» DIRECTIONS FOR THIS TASK: Working through the lines below, return each one that holds "rhombohedral".

*** Opening THE DATA ***

Calculated properties

Within DFT-PBEsol, tetragonal Mg₂Y₆Ga₃Si [I4mm] ((001) in-plane biaxial strain of -1.6%) (remark: without LO-TO splitting) is found to have a highest zone-center phonon of 243 cm⁻¹.
tetragonal Ti₂CuIn [P4/mmm] was studied in HSE12s (remark: without LO-TO splitting), where its highest zone-center phonon equals 274 cm⁻¹.
Within DFT (LDA), cubic WMo₂Cr [F4̄3m] ((001) in-plane biaxial strain of -2.25%) (remark: without LO-TO splitting) is found to have a highest zone-center phonon of 283 cm⁻¹.
Within MACE-MPA-0 (machine-learned potential), trigonal Ta₃RuVN₅ [P3m1] (remark: without LO-TO splitting) is found to have a highest zone-center phonon of 534 cm⁻¹.
cubic Li₃Pb [Fm3̄m] (pressure: 3 GPa) was studied in DFT-PBEsol (remark: without LO-TO splitting), where its highest zone-center phonon equals 379 cm⁻¹.
Within Stillinger-Weber (force field), Cd5SeTe4 [R3m] (remark: without LO-TO splitting) is found to have a highest zone-center phonon of 234 cm⁻¹.
rhombohedral SbSeCl [R3m] was studied in r2SCAN+D3(BJ) (remark: without LO-TO splitting), where its highest zone-center phonon equals 227 cm⁻¹.
Within DFT-PBEsol, orthorhombic Hf₂CuAl [Amm2] (remark: without LO-TO splitting) is found to have a highest zone-center phonon of 352 cm⁻¹.
MgTaCo2 [P4/mmm] (+1.6% biaxial strain in the (001) plane, other dimensions held) was studied in DFT-r2SCAN (remark: without LO-TO splitting), where its highest zone-center phonon equals 289 cm⁻¹.
Pb2SeTe [R-3m] (-1.5% biaxial strain in the (0001) plane) was studied in DFT-r2SCAN (remark: without LO-TO splitting), where its highest zone-center phonon equals 144 cm⁻¹.
monoclinic PtAu₂ [C2/m] (under uniaxial strain of -1.2% in the [100] direction) was studied in DFT-PBEsol (remark: without LO-TO splitting), where its highest zone-center phonon equals 170 cm⁻¹.
rhombohedral MgBiO₃ [R3̄] was studied in DFT-HSE06 (remark: without LO-TO splitting), where its highest zone-center phonon equals 624 cm⁻¹.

*** Closing THE DATA ***

» ANSWER SPACE:
rhombohedral SbSeCl [R3m] was studied in r2SCAN+D3(BJ) (remark: without LO-TO splitting), where its highest zone-center phonon equals 227 cm⁻¹.
rhombohedral MgBiO₃ [R3̄] was studied in DFT-HSE06 (remark: without LO-TO splitting), where its highest zone-center phonon equals 624 cm⁻¹.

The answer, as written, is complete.